TO DO:
Copy each line from the entries that the word "band" appears in.

SUPPLIED ENTRIES:
.....

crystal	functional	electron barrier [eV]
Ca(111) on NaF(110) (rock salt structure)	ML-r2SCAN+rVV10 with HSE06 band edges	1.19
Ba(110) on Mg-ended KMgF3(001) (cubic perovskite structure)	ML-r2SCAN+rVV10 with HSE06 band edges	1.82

.....

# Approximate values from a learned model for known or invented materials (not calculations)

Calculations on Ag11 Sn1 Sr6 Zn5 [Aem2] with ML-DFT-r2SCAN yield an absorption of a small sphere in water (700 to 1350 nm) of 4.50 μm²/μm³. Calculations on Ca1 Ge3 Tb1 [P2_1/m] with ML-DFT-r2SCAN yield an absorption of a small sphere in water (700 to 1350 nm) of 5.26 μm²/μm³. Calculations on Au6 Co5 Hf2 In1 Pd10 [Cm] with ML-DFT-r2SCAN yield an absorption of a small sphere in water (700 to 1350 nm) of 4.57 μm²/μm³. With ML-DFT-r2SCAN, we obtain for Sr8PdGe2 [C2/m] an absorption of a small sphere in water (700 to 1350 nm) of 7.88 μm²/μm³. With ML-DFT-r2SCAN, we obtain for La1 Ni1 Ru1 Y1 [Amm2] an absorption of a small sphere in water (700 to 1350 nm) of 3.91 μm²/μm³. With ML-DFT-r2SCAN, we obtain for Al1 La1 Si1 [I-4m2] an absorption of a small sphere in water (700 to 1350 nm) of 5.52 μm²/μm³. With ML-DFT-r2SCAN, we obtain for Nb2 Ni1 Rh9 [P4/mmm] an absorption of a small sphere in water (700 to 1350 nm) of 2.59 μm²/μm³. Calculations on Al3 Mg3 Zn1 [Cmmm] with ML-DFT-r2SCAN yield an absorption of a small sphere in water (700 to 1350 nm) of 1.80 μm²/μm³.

.....

SOLUTION FOR THIS TASK:
Ca(111) on NaF(110) (rock salt structure)	ML-r2SCAN+rVV10 with HSE06 band edges	1.19
Ba(110) on Mg-ended KMgF3(001) (cubic perovskite structure)	ML-r2SCAN+rVV10 with HSE06 band edges	1.82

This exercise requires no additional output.